§ What you should do: Word for word, reproduce every record in the listing below.
======
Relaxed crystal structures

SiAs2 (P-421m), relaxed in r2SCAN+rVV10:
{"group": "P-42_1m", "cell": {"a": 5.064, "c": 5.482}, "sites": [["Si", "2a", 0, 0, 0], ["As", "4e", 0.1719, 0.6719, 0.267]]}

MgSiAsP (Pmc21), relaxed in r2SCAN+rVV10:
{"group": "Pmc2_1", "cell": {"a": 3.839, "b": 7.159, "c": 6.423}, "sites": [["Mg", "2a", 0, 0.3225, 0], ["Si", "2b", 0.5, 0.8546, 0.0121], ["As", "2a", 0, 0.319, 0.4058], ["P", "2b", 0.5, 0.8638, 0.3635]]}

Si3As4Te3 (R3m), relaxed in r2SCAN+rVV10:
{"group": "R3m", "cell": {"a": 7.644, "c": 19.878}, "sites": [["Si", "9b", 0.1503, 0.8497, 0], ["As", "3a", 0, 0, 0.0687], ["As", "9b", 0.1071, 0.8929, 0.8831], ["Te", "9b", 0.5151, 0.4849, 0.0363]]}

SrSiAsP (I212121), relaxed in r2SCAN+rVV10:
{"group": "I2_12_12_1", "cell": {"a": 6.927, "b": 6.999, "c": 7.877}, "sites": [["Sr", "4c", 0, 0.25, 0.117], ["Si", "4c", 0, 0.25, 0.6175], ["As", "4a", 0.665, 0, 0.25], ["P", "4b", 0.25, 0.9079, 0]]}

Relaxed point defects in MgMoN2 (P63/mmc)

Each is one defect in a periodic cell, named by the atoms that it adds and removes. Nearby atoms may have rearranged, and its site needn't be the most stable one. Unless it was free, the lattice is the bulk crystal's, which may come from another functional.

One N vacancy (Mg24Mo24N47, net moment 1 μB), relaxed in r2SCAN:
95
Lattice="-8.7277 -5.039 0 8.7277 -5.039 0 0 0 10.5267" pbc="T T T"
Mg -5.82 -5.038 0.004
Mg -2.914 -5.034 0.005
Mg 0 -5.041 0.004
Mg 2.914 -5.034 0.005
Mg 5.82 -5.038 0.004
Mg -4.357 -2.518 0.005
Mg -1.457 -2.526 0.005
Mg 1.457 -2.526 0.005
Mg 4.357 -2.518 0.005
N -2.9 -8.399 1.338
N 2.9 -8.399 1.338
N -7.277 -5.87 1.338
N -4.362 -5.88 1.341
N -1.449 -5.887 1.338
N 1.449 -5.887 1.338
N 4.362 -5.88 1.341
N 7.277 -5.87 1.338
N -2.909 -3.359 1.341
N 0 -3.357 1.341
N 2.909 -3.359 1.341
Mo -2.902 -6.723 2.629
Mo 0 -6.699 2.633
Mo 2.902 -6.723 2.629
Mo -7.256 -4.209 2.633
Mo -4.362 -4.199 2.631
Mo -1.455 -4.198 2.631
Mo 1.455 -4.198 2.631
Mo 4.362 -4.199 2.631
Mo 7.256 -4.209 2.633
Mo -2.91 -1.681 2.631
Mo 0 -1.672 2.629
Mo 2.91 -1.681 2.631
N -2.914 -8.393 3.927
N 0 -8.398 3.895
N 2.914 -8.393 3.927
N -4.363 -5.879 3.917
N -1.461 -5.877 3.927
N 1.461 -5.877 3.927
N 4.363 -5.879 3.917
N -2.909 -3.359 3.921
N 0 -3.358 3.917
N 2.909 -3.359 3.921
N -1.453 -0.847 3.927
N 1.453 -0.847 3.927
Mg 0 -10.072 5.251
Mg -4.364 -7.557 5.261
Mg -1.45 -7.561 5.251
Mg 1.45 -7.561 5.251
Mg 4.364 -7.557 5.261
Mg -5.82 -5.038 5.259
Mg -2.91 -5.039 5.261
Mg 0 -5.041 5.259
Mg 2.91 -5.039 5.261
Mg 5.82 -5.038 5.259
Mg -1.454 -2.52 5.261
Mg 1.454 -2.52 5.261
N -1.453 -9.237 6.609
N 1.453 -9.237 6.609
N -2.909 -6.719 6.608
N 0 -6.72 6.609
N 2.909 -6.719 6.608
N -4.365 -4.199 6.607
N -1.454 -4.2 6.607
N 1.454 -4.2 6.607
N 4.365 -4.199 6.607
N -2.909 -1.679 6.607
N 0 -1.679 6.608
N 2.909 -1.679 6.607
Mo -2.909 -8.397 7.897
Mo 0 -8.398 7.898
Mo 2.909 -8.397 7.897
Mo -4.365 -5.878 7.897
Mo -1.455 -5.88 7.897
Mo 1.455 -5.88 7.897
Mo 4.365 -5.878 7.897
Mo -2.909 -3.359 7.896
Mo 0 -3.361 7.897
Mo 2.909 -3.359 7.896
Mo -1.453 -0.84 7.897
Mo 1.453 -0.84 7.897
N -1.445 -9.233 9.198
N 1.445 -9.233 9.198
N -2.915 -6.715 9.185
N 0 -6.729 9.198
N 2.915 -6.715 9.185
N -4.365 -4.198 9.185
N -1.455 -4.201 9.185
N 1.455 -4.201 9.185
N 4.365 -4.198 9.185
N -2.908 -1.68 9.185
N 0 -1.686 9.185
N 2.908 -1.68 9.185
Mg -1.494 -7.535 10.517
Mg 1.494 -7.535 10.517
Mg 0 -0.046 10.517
======
§ Result for this exercise:
Relaxed crystal structures

SiAs2 (P-421m), relaxed in r2SCAN+rVV10:
{"group": "P-42_1m", "cell": {"a": 5.064, "c": 5.482}, "sites": [["Si", "2a", 0, 0, 0], ["As", "4e", 0.1719, 0.6719, 0.267]]}

MgSiAsP (Pmc21), relaxed in r2SCAN+rVV10:
{"group": "Pmc2_1", "cell": {"a": 3.839, "b": 7.159, "c": 6.423}, "sites": [["Mg", "2a", 0, 0.3225, 0], ["Si", "2b", 0.5, 0.8546, 0.0121], ["As", "2a", 0, 0.319, 0.4058], ["P", "2b", 0.5, 0.8638, 0.3635]]}

Si3As4Te3 (R3m), relaxed in r2SCAN+rVV10:
{"group": "R3m", "cell": {"a": 7.644, "c": 19.878}, "sites": [["Si", "9b", 0.1503, 0.8497, 0], ["As", "3a", 0, 0, 0.0687], ["As", "9b", 0.1071, 0.8929, 0.8831], ["Te", "9b", 0.5151, 0.4849, 0.0363]]}

SrSiAsP (I212121), relaxed in r2SCAN+rVV10:
{"group": "I2_12_12_1", "cell": {"a": 6.927, "b": 6.999, "c": 7.877}, "sites": [["Sr", "4c", 0, 0.25, 0.117], ["Si", "4c", 0, 0.25, 0.6175], ["As", "4a", 0.665, 0, 0.25], ["P", "4b", 0.25, 0.9079, 0]]}

Relaxed point defects in MgMoN2 (P63/mmc)

Each is one defect in a periodic cell, named by the atoms that it adds and removes. Nearby atoms may have rearranged, and its site needn't be the most stable one. Unless it was free, the lattice is the bulk crystal's, which may come from another functional.

One N vacancy (Mg24Mo24N47, net moment 1 μB), relaxed in r2SCAN:
95
Lattice="-8.7277 -5.039 0 8.7277 -5.039 0 0 0 10.5267" pbc="T T T"
Mg -5.82 -5.038 0.004
Mg -2.914 -5.034 0.005
Mg 0 -5.041 0.004
Mg 2.914 -5.034 0.005
Mg 5.82 -5.038 0.004
Mg -4.357 -2.518 0.005
Mg -1.457 -2.526 0.005
Mg 1.457 -2.526 0.005
Mg 4.357 -2.518 0.005
N -2.9 -8.399 1.338
N 2.9 -8.399 1.338
N -7.277 -5.87 1.338
N -4.362 -5.88 1.341
N -1.449 -5.887 1.338
N 1.449 -5.887 1.338
N 4.362 -5.88 1.341
N 7.277 -5.87 1.338
N -2.909 -3.359 1.341
N 0 -3.357 1.341
N 2.909 -3.359 1.341
Mo -2.902 -6.723 2.629
Mo 0 -6.699 2.633
Mo 2.902 -6.723 2.629
Mo -7.256 -4.209 2.633
Mo -4.362 -4.199 2.631
Mo -1.455 -4.198 2.631
Mo 1.455 -4.198 2.631
Mo 4.362 -4.199 2.631
Mo 7.256 -4.209 2.633
Mo -2.91 -1.681 2.631
Mo 0 -1.672 2.629
Mo 2.91 -1.681 2.631
N -2.914 -8.393 3.927
N 0 -8.398 3.895
N 2.914 -8.393 3.927
N -4.363 -5.879 3.917
N -1.461 -5.877 3.927
N 1.461 -5.877 3.927
N 4.363 -5.879 3.917
N -2.909 -3.359 3.921
N 0 -3.358 3.917
N 2.909 -3.359 3.921
N -1.453 -0.847 3.927
N 1.453 -0.847 3.927
Mg 0 -10.072 5.251
Mg -4.364 -7.557 5.261
Mg -1.45 -7.561 5.251
Mg 1.45 -7.561 5.251
Mg 4.364 -7.557 5.261
Mg -5.82 -5.038 5.259
Mg -2.91 -5.039 5.261
Mg 0 -5.041 5.259
Mg 2.91 -5.039 5.261
Mg 5.82 -5.038 5.259
Mg -1.454 -2.52 5.261
Mg 1.454 -2.52 5.261
N -1.453 -9.237 6.609
N 1.453 -9.237 6.609
N -2.909 -6.719 6.608
N 0 -6.72 6.609
N 2.909 -6.719 6.608
N -4.365 -4.199 6.607
N -1.454 -4.2 6.607
N 1.454 -4.2 6.607
N 4.365 -4.199 6.607
N -2.909 -1.679 6.607
N 0 -1.679 6.608
N 2.909 -1.679 6.607
Mo -2.909 -8.397 7.897
Mo 0 -8.398 7.898
Mo 2.909 -8.397 7.897
Mo -4.365 -5.878 7.897
Mo -1.455 -5.88 7.897
Mo 1.455 -5.88 7.897
Mo 4.365 -5.878 7.897
Mo -2.909 -3.359 7.896
Mo 0 -3.361 7.897
Mo 2.909 -3.359 7.896
Mo -1.453 -0.84 7.897
Mo 1.453 -0.84 7.897
N -1.445 -9.233 9.198
N 1.445 -9.233 9.198
N -2.915 -6.715 9.185
N 0 -6.729 9.198
N 2.915 -6.715 9.185
N -4.365 -4.198 9.185
N -1.455 -4.201 9.185
N 1.455 -4.201 9.185
N 4.365 -4.198 9.185
N -2.908 -1.68 9.185
N 0 -1.686 9.185
N 2.908 -1.68 9.185
Mg -1.494 -7.535 10.517
Mg 1.494 -7.535 10.517
Mg 0 -0.046 10.517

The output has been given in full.